About this exercise:
Transcribe precisely, and only, the lines beginning at the line containing "Within ML-r²SCAN, orthorhombic" and ending at the final line of the material below.
--- START ---
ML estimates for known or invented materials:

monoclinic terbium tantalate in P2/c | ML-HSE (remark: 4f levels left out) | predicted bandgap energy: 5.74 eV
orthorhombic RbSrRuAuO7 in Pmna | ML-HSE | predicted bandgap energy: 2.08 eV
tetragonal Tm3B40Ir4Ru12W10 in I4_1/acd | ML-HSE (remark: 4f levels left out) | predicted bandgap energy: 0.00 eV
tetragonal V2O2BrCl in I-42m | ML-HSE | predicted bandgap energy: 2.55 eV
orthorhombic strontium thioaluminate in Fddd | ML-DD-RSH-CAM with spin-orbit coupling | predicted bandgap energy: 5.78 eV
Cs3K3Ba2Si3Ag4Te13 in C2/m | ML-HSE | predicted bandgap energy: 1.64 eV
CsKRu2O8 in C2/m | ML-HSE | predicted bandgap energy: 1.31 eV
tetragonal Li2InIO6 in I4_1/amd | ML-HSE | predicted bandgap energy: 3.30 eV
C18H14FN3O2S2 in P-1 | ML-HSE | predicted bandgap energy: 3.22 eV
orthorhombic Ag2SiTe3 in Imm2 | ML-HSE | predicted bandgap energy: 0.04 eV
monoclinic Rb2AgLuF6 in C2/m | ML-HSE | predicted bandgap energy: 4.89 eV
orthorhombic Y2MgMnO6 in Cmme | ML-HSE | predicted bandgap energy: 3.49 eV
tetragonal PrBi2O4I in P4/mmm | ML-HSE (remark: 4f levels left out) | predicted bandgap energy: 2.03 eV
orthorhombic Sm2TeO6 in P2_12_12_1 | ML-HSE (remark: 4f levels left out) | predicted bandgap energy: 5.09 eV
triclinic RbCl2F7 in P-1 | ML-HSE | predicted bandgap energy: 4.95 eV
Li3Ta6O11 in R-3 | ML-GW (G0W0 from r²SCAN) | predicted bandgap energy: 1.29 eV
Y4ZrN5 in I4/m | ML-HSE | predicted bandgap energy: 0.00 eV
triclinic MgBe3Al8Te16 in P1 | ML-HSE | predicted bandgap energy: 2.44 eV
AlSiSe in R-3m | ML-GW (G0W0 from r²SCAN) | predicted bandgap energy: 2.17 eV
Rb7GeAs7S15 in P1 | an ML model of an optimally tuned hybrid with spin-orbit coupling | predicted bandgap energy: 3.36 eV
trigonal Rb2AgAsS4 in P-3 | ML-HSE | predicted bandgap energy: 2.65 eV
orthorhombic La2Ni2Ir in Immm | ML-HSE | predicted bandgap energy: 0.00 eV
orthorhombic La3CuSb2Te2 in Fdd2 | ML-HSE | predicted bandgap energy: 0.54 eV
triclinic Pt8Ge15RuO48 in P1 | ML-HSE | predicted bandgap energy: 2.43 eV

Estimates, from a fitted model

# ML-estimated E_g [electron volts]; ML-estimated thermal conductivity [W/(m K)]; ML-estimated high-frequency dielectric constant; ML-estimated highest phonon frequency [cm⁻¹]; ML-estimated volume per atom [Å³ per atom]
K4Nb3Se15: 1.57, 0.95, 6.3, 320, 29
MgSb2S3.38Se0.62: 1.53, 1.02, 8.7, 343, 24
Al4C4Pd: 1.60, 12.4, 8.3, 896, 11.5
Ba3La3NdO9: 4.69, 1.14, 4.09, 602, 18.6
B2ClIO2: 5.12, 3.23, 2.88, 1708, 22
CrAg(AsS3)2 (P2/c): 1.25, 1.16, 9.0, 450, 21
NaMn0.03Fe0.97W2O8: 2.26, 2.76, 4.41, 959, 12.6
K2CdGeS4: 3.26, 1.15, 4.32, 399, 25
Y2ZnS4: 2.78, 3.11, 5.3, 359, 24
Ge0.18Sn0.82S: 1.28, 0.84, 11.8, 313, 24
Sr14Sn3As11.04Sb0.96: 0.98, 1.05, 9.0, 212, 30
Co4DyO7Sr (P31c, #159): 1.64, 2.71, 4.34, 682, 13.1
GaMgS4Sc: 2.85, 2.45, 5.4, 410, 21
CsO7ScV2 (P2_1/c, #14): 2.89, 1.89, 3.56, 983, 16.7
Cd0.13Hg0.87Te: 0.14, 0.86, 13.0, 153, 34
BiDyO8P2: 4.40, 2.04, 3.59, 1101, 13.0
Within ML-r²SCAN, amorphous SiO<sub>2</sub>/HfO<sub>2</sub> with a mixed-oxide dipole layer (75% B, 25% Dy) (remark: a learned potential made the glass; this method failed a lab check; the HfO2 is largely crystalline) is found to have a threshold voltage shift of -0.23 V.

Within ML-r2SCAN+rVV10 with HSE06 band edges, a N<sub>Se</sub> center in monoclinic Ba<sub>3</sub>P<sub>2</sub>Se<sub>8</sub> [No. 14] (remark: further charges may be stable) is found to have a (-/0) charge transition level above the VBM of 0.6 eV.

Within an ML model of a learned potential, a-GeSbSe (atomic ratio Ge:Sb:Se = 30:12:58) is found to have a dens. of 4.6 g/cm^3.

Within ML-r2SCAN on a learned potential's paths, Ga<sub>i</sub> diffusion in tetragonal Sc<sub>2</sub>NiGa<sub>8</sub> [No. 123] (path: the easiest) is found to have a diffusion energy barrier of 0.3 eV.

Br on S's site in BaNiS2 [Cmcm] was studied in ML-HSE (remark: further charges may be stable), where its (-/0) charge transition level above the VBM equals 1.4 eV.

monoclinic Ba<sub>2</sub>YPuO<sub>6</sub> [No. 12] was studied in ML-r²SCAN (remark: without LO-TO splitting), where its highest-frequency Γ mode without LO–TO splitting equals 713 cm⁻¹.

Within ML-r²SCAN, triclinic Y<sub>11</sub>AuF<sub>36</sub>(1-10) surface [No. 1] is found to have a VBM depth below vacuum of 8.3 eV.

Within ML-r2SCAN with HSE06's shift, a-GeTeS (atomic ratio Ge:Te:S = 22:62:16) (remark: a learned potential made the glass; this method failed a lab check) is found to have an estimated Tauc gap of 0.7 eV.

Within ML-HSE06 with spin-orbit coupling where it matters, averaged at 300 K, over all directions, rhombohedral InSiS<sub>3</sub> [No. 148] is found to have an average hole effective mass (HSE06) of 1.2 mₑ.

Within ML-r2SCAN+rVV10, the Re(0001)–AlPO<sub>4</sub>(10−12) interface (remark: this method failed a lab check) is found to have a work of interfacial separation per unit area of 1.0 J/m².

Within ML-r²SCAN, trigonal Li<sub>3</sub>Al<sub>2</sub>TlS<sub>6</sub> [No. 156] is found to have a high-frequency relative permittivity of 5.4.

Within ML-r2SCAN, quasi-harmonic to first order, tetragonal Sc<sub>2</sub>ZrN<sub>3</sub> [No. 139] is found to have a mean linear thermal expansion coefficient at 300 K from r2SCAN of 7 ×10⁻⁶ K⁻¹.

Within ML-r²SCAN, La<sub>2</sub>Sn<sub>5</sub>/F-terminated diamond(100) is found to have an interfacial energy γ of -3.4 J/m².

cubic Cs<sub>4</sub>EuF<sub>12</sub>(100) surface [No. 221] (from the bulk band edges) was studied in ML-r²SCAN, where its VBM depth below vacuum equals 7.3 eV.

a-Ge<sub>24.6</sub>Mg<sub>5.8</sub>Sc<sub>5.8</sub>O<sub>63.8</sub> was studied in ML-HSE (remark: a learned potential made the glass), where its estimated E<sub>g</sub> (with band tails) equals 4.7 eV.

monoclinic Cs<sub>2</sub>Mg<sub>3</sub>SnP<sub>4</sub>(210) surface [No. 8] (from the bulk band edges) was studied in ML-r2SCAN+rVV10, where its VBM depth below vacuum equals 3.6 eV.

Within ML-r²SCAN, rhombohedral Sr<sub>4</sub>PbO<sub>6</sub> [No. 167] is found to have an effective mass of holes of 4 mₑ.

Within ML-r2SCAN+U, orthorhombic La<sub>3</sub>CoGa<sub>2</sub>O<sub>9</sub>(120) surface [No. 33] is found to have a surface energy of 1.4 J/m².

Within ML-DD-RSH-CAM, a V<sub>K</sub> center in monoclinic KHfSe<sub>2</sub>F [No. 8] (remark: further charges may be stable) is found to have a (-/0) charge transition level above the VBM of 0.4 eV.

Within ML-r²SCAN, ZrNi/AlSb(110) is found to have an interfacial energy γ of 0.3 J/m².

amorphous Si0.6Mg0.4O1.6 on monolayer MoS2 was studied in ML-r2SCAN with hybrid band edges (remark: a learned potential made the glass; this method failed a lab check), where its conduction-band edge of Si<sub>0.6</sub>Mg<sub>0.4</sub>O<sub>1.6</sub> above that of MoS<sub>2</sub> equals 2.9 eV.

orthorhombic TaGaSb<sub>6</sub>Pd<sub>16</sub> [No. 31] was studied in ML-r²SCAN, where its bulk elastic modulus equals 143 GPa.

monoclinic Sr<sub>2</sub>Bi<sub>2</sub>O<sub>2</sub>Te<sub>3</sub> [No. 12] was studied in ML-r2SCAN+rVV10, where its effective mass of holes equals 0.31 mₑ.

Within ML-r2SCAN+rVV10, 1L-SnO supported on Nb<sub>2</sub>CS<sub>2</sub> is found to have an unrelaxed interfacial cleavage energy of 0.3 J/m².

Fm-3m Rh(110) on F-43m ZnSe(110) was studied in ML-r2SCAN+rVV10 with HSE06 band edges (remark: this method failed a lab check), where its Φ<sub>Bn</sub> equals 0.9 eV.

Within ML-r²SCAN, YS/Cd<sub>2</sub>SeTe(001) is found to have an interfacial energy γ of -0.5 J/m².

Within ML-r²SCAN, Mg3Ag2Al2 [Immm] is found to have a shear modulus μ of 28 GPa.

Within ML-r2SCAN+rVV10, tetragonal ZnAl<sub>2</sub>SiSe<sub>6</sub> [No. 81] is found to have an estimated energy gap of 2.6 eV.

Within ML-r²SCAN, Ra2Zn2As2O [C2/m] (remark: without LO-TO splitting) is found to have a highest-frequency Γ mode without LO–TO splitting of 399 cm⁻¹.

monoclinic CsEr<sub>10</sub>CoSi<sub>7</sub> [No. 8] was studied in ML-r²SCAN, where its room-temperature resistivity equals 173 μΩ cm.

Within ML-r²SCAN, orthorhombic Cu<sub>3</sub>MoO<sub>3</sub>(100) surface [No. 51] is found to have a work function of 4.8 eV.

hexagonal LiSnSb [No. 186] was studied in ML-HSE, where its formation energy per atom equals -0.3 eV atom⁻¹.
--- END ---
Solution:
Within ML-r²SCAN, orthorhombic Cu<sub>3</sub>MoO<sub>3</sub>(100) surface [No. 51] is found to have a work function of 4.8 eV.

hexagonal LiSnSb [No. 186] was studied in ML-HSE, where its formation energy per atom equals -0.3 eV atom⁻¹.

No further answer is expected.